Task requirements - Beginning with the first line below, please restate each line exactly, down to and including the line containing "Cd 2.904 27.034 10.86".

Stored items
++++
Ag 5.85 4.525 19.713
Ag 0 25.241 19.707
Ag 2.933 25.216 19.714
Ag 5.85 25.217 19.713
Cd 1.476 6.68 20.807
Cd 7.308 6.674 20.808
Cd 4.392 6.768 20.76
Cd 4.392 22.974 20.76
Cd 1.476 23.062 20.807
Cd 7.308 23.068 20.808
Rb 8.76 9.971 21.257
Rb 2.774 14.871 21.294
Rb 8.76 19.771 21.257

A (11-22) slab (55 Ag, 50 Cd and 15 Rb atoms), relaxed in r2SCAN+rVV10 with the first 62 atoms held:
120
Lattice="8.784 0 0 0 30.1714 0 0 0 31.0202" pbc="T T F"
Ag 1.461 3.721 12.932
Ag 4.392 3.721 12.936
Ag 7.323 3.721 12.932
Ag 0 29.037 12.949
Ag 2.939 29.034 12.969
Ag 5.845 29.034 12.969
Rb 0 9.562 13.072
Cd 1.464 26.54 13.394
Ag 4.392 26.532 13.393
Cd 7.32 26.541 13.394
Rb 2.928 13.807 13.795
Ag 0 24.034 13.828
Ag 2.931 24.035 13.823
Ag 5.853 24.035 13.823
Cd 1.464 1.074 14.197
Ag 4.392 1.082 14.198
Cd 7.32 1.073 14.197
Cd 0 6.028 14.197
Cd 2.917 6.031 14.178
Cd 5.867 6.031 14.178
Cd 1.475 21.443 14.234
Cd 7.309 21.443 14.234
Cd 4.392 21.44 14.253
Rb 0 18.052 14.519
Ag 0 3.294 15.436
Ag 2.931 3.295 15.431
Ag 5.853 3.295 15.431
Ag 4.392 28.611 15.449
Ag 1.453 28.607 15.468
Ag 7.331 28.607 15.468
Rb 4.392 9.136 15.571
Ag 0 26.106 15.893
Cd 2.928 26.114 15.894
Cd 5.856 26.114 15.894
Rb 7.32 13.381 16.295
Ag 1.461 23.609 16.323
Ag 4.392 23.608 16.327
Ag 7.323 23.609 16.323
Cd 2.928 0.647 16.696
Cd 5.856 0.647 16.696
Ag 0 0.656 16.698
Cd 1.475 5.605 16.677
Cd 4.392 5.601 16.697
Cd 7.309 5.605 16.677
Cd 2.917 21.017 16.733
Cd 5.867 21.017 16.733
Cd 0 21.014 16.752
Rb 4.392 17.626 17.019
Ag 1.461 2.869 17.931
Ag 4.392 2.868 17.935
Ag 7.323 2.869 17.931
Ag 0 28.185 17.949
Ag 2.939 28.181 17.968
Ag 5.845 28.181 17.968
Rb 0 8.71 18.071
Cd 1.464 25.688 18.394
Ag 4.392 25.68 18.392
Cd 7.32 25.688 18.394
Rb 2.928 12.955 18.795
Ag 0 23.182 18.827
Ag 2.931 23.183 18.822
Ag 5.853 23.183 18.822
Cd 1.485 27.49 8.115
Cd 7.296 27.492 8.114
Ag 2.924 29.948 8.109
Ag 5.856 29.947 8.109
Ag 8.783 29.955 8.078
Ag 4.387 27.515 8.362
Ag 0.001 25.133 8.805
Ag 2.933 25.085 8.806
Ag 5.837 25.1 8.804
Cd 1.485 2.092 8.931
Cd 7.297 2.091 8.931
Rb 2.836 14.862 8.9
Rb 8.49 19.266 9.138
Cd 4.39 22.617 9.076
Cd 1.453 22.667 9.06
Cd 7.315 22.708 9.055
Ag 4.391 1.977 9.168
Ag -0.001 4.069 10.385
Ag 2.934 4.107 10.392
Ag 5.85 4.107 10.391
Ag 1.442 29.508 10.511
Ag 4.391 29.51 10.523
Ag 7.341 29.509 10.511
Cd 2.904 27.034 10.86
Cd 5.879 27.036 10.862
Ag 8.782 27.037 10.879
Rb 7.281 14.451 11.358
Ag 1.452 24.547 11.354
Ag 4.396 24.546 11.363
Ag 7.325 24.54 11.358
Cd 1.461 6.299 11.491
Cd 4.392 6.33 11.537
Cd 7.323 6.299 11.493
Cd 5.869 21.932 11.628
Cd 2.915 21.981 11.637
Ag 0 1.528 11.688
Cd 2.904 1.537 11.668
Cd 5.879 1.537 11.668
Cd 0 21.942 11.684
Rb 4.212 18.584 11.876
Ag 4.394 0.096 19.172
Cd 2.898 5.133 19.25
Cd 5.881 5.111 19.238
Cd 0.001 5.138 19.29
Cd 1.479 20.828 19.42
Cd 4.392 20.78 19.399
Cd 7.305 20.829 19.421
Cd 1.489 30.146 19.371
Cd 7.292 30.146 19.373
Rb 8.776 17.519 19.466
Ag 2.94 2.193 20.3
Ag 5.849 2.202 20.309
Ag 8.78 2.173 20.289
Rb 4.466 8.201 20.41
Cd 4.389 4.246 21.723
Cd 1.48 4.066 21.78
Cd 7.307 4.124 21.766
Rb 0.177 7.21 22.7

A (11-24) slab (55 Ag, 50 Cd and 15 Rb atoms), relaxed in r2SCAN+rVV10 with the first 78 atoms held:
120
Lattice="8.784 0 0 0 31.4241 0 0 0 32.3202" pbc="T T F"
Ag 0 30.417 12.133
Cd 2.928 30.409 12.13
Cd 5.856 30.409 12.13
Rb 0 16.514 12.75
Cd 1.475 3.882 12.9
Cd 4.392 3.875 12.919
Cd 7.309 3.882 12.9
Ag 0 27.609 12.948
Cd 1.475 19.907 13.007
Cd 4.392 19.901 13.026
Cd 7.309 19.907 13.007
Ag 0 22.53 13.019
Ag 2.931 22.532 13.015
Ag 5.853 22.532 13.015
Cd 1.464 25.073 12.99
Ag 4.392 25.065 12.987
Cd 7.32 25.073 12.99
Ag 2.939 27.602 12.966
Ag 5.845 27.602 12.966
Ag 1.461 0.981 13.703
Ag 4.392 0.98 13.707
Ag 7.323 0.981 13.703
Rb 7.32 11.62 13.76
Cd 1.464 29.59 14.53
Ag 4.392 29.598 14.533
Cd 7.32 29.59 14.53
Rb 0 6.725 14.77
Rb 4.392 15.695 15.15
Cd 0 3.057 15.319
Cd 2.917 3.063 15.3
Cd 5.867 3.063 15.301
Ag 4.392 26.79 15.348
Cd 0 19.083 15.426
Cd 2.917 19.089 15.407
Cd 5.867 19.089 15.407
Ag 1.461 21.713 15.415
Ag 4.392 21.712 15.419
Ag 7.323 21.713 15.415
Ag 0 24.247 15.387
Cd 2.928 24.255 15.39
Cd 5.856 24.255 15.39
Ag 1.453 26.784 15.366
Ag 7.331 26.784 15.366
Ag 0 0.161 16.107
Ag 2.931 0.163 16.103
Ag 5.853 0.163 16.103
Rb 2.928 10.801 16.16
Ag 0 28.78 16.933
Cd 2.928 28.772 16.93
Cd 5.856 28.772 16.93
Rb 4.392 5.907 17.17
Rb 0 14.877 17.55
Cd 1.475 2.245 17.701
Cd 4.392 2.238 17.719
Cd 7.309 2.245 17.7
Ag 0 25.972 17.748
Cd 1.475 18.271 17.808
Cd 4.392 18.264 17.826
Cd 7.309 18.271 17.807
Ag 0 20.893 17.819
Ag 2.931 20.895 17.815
++++
Expected answer -
Ag 5.85 4.525 19.713
Ag 0 25.241 19.707
Ag 2.933 25.216 19.714
Ag 5.85 25.217 19.713
Cd 1.476 6.68 20.807
Cd 7.308 6.674 20.808
Cd 4.392 6.768 20.76
Cd 4.392 22.974 20.76
Cd 1.476 23.062 20.807
Cd 7.308 23.068 20.808
Rb 8.76 9.971 21.257
Rb 2.774 14.871 21.294
Rb 8.76 19.771 21.257

A (11-22) slab (55 Ag, 50 Cd and 15 Rb atoms), relaxed in r2SCAN+rVV10 with the first 62 atoms held:
120
Lattice="8.784 0 0 0 30.1714 0 0 0 31.0202" pbc="T T F"
Ag 1.461 3.721 12.932
Ag 4.392 3.721 12.936
Ag 7.323 3.721 12.932
Ag 0 29.037 12.949
Ag 2.939 29.034 12.969
Ag 5.845 29.034 12.969
Rb 0 9.562 13.072
Cd 1.464 26.54 13.394
Ag 4.392 26.532 13.393
Cd 7.32 26.541 13.394
Rb 2.928 13.807 13.795
Ag 0 24.034 13.828
Ag 2.931 24.035 13.823
Ag 5.853 24.035 13.823
Cd 1.464 1.074 14.197
Ag 4.392 1.082 14.198
Cd 7.32 1.073 14.197
Cd 0 6.028 14.197
Cd 2.917 6.031 14.178
Cd 5.867 6.031 14.178
Cd 1.475 21.443 14.234
Cd 7.309 21.443 14.234
Cd 4.392 21.44 14.253
Rb 0 18.052 14.519
Ag 0 3.294 15.436
Ag 2.931 3.295 15.431
Ag 5.853 3.295 15.431
Ag 4.392 28.611 15.449
Ag 1.453 28.607 15.468
Ag 7.331 28.607 15.468
Rb 4.392 9.136 15.571
Ag 0 26.106 15.893
Cd 2.928 26.114 15.894
Cd 5.856 26.114 15.894
Rb 7.32 13.381 16.295
Ag 1.461 23.609 16.323
Ag 4.392 23.608 16.327
Ag 7.323 23.609 16.323
Cd 2.928 0.647 16.696
Cd 5.856 0.647 16.696
Ag 0 0.656 16.698
Cd 1.475 5.605 16.677
Cd 4.392 5.601 16.697
Cd 7.309 5.605 16.677
Cd 2.917 21.017 16.733
Cd 5.867 21.017 16.733
Cd 0 21.014 16.752
Rb 4.392 17.626 17.019
Ag 1.461 2.869 17.931
Ag 4.392 2.868 17.935
Ag 7.323 2.869 17.931
Ag 0 28.185 17.949
Ag 2.939 28.181 17.968
Ag 5.845 28.181 17.968
Rb 0 8.71 18.071
Cd 1.464 25.688 18.394
Ag 4.392 25.68 18.392
Cd 7.32 25.688 18.394
Rb 2.928 12.955 18.795
Ag 0 23.182 18.827
Ag 2.931 23.183 18.822
Ag 5.853 23.183 18.822
Cd 1.485 27.49 8.115
Cd 7.296 27.492 8.114
Ag 2.924 29.948 8.109
Ag 5.856 29.947 8.109
Ag 8.783 29.955 8.078
Ag 4.387 27.515 8.362
Ag 0.001 25.133 8.805
Ag 2.933 25.085 8.806
Ag 5.837 25.1 8.804
Cd 1.485 2.092 8.931
Cd 7.297 2.091 8.931
Rb 2.836 14.862 8.9
Rb 8.49 19.266 9.138
Cd 4.39 22.617 9.076
Cd 1.453 22.667 9.06
Cd 7.315 22.708 9.055
Ag 4.391 1.977 9.168
Ag -0.001 4.069 10.385
Ag 2.934 4.107 10.392
Ag 5.85 4.107 10.391
Ag 1.442 29.508 10.511
Ag 4.391 29.51 10.523
Ag 7.341 29.509 10.511
Cd 2.904 27.034 10.86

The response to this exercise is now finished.